ACTIVITY: All of the entries need to be set down exactly as they read.

+--

Calculated properties

Calculations on gaseous SiFClBrI (name: bromochlorofluoroiodosilane) with binary-encounter-Bethe (BEB) theory on Hartree-Fock orbitals with an ωB97M-V threshold (remark: not checked against measurements) yield an electron-impact ionisation rate coefficient for Maxwellian electrons at kT = 2 eV of 3.5e-16 m³/s, an electron-impact ionisation rate coefficient for Maxwellian electrons at kT = 3 eV of 3.1e-15 m³/s, an electron-impact ionisation rate coefficient for Maxwellian electrons at kT = 5 eV of 2.1e-14 m³/s and an electron-impact ionisation rate coefficient for Maxwellian electrons at kT = 10 eV of 1.1e-13 m³/s.
With ωB97X-D3(BJ), we obtain for gaseous Hf(NEt2) (name: (diethylamido)hafnium) a Hirshfeld atomic charge of Hf of 0.12 e, a Hirshfeld partial charge on the diethylamino group of -0.12 e, an integrated spin density on the Hf atom (Hirshfeld partitioning) of 0.98 and a Hirshfeld spin on the diethylamide ligand of 0.02.
With r2SCAN, we obtain for Sb-substituted 4H-SiC (P63mc, 6.25% of Si atoms replaced, dopant density 3.0×10²¹ cm⁻³) (periodic array of neutral dopants, site beside 4 C (quasi-cubic), at the undoped r2SCAN lattice, site symmetry 3m) (remark: not checked against measurements; another form is close in energy, and other methods may prefer it) a c-axis lattice strain upon cell relaxation of 1.046 %, a relative change in lattice parameter perpendicular to c at zero stress of 1.007 %, a Δa/a per unit doping concentration of 3.37 Å³ and a calculated energy gap change attributable purely to doping-induced lattice strain of 0.000 eV.
Calculations on Cu2Lu (Imma, #74) (r2SCAN-optimized geometry with lattice parameters a < b < c) with HSE06 + Boltzmann transport with a constant mean free path (remark: the same calculation in r2SCAN missed its lab check) yield a single-band carrier concentration at 295 K from the absolute value of the mean RH of 12.9 ×10²² cm⁻³ and a 295 K Hall mobility per nm of MFP of 0.422 cm²/(V s).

+--

ANSWER FOR THE TASK:
Calculated properties

Calculations on gaseous SiFClBrI (name: bromochlorofluoroiodosilane) with binary-encounter-Bethe (BEB) theory on Hartree-Fock orbitals with an ωB97M-V threshold (remark: not checked against measurements) yield an electron-impact ionisation rate coefficient for Maxwellian electrons at kT = 2 eV of 3.5e-16 m³/s, an electron-impact ionisation rate coefficient for Maxwellian electrons at kT = 3 eV of 3.1e-15 m³/s, an electron-impact ionisation rate coefficient for Maxwellian electrons at kT = 5 eV of 2.1e-14 m³/s and an electron-impact ionisation rate coefficient for Maxwellian electrons at kT = 10 eV of 1.1e-13 m³/s.
With ωB97X-D3(BJ), we obtain for gaseous Hf(NEt2) (name: (diethylamido)hafnium) a Hirshfeld atomic charge of Hf of 0.12 e, a Hirshfeld partial charge on the diethylamino group of -0.12 e, an integrated spin density on the Hf atom (Hirshfeld partitioning) of 0.98 and a Hirshfeld spin on the diethylamide ligand of 0.02.
With r2SCAN, we obtain for Sb-substituted 4H-SiC (P63mc, 6.25% of Si atoms replaced, dopant density 3.0×10²¹ cm⁻³) (periodic array of neutral dopants, site beside 4 C (quasi-cubic), at the undoped r2SCAN lattice, site symmetry 3m) (remark: not checked against measurements; another form is close in energy, and other methods may prefer it) a c-axis lattice strain upon cell relaxation of 1.046 %, a relative change in lattice parameter perpendicular to c at zero stress of 1.007 %, a Δa/a per unit doping concentration of 3.37 Å³ and a calculated energy gap change attributable purely to doping-induced lattice strain of 0.000 eV.
Calculations on Cu2Lu (Imma, #74) (r2SCAN-optimized geometry with lattice parameters a < b < c) with HSE06 + Boltzmann transport with a constant mean free path (remark: the same calculation in r2SCAN missed its lab check) yield a single-band carrier concentration at 295 K from the absolute value of the mean RH of 12.9 ×10²² cm⁻³ and a 295 K Hall mobility per nm of MFP of 0.422 cm²/(V s).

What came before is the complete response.